Search the data for the word "oxide". Reproduce every line where it is found.

Stored data entries
· · · ·

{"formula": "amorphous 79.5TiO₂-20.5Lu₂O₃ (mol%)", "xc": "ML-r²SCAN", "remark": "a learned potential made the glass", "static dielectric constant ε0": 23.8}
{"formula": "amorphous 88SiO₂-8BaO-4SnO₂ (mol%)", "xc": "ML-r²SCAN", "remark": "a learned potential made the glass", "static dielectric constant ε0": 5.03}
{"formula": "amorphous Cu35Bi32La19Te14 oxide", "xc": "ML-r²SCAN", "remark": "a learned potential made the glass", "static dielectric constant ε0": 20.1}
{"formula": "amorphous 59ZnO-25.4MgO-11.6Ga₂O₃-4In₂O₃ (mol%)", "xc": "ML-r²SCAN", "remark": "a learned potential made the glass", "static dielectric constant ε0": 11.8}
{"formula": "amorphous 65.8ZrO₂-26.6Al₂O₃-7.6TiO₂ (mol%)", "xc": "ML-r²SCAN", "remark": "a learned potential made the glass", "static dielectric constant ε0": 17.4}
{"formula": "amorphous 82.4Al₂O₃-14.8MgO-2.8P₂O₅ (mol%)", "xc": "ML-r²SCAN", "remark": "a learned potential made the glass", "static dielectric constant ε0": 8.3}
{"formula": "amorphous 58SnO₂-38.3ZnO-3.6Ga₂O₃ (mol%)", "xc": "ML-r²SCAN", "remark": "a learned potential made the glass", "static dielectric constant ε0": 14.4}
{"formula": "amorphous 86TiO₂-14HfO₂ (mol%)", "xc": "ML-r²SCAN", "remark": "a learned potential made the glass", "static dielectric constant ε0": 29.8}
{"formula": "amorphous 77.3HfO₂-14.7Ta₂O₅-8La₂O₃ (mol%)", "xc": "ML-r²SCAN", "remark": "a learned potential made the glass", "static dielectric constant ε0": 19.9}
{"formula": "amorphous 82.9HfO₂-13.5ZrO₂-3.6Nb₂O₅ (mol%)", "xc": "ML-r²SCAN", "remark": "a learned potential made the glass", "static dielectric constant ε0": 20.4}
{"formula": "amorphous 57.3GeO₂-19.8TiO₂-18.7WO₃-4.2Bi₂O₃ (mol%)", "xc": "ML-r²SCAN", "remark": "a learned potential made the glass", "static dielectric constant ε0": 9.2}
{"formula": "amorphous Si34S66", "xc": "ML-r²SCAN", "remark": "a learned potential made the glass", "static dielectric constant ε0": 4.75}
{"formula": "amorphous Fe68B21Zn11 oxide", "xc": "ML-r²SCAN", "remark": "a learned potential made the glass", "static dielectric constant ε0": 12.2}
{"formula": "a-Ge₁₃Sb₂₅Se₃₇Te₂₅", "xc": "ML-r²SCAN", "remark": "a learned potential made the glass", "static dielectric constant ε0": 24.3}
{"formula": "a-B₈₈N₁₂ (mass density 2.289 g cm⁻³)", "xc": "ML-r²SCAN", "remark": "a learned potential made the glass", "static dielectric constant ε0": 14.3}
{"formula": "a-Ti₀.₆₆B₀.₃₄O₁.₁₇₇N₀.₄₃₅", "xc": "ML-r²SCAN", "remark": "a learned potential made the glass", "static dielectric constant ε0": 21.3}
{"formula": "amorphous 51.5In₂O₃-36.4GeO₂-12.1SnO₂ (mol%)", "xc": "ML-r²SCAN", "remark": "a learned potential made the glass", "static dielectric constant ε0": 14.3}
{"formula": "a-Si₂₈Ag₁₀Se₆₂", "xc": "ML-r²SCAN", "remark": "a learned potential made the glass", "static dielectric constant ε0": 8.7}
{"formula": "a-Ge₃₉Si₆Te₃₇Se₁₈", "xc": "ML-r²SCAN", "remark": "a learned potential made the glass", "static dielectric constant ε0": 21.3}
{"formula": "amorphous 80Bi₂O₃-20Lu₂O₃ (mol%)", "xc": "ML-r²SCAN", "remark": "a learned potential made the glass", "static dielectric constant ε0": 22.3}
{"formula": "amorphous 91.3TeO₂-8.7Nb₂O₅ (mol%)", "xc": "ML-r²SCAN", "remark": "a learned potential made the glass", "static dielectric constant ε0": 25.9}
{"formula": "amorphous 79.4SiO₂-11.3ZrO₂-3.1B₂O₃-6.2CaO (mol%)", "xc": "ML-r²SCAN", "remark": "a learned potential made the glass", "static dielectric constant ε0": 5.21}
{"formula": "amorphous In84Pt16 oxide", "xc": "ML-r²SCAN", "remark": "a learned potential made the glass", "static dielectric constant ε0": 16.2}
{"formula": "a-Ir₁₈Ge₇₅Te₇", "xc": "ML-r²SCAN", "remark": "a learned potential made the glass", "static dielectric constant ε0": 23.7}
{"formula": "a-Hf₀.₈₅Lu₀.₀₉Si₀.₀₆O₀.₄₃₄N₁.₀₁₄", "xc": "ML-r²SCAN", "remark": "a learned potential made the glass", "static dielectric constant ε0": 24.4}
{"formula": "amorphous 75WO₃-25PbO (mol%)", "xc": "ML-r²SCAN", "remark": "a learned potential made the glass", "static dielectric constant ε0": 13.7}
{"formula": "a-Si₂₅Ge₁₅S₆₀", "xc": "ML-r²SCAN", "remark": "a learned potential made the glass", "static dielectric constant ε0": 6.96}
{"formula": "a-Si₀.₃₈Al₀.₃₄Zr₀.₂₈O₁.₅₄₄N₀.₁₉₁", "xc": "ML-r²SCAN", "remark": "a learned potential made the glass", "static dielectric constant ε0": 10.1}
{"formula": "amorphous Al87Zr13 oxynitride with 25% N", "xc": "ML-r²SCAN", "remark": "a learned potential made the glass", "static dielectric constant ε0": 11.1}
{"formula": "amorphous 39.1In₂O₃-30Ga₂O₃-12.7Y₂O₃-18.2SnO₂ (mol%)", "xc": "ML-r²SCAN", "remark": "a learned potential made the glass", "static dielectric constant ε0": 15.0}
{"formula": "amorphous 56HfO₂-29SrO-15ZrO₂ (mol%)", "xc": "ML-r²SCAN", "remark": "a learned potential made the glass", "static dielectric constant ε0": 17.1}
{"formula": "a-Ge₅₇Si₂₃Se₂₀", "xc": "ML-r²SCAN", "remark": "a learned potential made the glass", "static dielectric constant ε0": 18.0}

· · · ·

Response below
{"formula": "amorphous Cu35Bi32La19Te14 oxide", "xc": "ML-r²SCAN", "remark": "a learned potential made the glass", "static dielectric constant ε0": 20.1}
{"formula": "amorphous Fe68B21Zn11 oxide", "xc": "ML-r²SCAN", "remark": "a learned potential made the glass", "static dielectric constant ε0": 12.2}
{"formula": "amorphous In84Pt16 oxide", "xc": "ML-r²SCAN", "remark": "a learned potential made the glass", "static dielectric constant ε0": 16.2}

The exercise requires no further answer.